Work required. One part of the entries below is wanted: the lines from the one containing "BaY2Si2O7F2 (space group P-1), Zr on Y's site" through the one containing "14. NaTbTe2 (R-3m): ML-r2SCAN+rVV10". Write those out exactly and nothing else.

Dataset records.
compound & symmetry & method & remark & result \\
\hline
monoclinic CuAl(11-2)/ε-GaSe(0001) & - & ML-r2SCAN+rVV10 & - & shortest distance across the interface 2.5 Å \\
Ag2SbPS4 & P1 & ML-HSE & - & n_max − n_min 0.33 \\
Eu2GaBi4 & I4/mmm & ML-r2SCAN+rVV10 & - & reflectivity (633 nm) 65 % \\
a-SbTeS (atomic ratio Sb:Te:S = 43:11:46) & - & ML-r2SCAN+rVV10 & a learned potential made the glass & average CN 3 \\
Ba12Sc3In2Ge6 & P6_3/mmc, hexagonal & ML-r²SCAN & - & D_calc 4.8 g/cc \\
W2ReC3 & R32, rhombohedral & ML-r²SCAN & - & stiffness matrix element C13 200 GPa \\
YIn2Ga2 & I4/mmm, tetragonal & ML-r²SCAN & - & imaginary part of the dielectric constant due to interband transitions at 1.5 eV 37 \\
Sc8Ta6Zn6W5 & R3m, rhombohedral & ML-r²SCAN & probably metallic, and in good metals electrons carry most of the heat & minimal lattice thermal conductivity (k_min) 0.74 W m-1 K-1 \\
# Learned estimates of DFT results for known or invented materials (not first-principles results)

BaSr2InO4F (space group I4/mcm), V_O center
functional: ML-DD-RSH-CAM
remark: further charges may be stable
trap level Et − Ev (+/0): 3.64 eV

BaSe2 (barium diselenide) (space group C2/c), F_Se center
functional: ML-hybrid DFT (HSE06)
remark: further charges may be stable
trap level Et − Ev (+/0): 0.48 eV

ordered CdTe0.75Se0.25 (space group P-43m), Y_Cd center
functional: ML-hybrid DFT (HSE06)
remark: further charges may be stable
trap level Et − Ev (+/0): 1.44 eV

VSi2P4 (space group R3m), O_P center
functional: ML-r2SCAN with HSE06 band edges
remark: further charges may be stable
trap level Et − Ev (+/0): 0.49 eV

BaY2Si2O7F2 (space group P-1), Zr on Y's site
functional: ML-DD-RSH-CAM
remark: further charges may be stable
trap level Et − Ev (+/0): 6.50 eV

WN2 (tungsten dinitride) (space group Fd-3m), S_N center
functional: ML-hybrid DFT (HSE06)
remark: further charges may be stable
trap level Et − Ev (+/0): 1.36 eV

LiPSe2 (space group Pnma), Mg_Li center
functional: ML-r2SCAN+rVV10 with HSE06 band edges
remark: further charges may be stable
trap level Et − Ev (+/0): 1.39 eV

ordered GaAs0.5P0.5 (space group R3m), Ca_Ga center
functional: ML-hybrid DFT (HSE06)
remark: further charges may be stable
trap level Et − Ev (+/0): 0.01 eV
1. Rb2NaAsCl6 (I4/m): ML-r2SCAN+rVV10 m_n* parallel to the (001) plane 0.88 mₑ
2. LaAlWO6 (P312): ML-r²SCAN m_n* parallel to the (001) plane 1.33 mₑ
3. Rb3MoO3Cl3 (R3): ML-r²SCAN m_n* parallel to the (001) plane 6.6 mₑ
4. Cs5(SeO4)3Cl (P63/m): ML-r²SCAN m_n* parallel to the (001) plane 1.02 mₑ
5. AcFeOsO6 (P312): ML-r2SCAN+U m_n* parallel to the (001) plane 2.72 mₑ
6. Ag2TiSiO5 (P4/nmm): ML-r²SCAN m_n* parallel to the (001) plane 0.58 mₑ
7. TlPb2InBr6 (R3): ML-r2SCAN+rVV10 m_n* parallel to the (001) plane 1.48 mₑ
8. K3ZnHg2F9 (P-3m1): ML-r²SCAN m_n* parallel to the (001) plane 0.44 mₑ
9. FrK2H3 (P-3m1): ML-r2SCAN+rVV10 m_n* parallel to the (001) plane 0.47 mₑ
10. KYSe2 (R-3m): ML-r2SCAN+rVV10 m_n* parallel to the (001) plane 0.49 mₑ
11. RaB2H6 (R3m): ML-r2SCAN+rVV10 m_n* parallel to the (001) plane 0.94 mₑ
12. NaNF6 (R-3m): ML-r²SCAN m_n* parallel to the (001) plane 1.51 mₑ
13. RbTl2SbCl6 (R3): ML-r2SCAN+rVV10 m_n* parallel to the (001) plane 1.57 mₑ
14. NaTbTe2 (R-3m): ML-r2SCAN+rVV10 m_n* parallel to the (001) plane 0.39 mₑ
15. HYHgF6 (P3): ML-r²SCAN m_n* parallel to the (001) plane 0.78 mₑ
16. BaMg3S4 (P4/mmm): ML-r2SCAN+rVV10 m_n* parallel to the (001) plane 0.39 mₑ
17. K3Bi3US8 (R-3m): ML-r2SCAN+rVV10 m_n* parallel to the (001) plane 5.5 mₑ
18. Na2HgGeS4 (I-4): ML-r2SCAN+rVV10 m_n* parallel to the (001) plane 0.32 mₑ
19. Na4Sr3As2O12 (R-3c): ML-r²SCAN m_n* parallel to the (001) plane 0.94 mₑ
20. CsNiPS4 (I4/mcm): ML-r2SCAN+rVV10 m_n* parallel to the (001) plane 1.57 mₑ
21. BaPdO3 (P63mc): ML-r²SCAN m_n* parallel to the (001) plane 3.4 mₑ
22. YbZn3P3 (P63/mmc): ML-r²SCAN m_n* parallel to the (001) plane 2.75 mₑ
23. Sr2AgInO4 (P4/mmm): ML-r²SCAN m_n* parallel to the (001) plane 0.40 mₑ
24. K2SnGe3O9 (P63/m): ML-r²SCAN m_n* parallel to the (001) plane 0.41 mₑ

Task output.
BaY2Si2O7F2 (space group P-1), Zr on Y's site
functional: ML-DD-RSH-CAM
remark: further charges may be stable
trap level Et − Ev (+/0): 6.50 eV

WN2 (tungsten dinitride) (space group Fd-3m), S_N center
functional: ML-hybrid DFT (HSE06)
remark: further charges may be stable
trap level Et − Ev (+/0): 1.36 eV

LiPSe2 (space group Pnma), Mg_Li center
functional: ML-r2SCAN+rVV10 with HSE06 band edges
remark: further charges may be stable
trap level Et − Ev (+/0): 1.39 eV

ordered GaAs0.5P0.5 (space group R3m), Ca_Ga center
functional: ML-hybrid DFT (HSE06)
remark: further charges may be stable
trap level Et − Ev (+/0): 0.01 eV
1. Rb2NaAsCl6 (I4/m): ML-r2SCAN+rVV10 m_n* parallel to the (001) plane 0.88 mₑ
2. LaAlWO6 (P312): ML-r²SCAN m_n* parallel to the (001) plane 1.33 mₑ
3. Rb3MoO3Cl3 (R3): ML-r²SCAN m_n* parallel to the (001) plane 6.6 mₑ
4. Cs5(SeO4)3Cl (P63/m): ML-r²SCAN m_n* parallel to the (001) plane 1.02 mₑ
5. AcFeOsO6 (P312): ML-r2SCAN+U m_n* parallel to the (001) plane 2.72 mₑ
6. Ag2TiSiO5 (P4/nmm): ML-r²SCAN m_n* parallel to the (001) plane 0.58 mₑ
7. TlPb2InBr6 (R3): ML-r2SCAN+rVV10 m_n* parallel to the (001) plane 1.48 mₑ
8. K3ZnHg2F9 (P-3m1): ML-r²SCAN m_n* parallel to the (001) plane 0.44 mₑ
9. FrK2H3 (P-3m1): ML-r2SCAN+rVV10 m_n* parallel to the (001) plane 0.47 mₑ
10. KYSe2 (R-3m): ML-r2SCAN+rVV10 m_n* parallel to the (001) plane 0.49 mₑ
11. RaB2H6 (R3m): ML-r2SCAN+rVV10 m_n* parallel to the (001) plane 0.94 mₑ
12. NaNF6 (R-3m): ML-r²SCAN m_n* parallel to the (001) plane 1.51 mₑ
13. RbTl2SbCl6 (R3): ML-r2SCAN+rVV10 m_n* parallel to the (001) plane 1.57 mₑ
14. NaTbTe2 (R-3m): ML-r2SCAN+rVV10 m_n* parallel to the (001) plane 0.39 mₑ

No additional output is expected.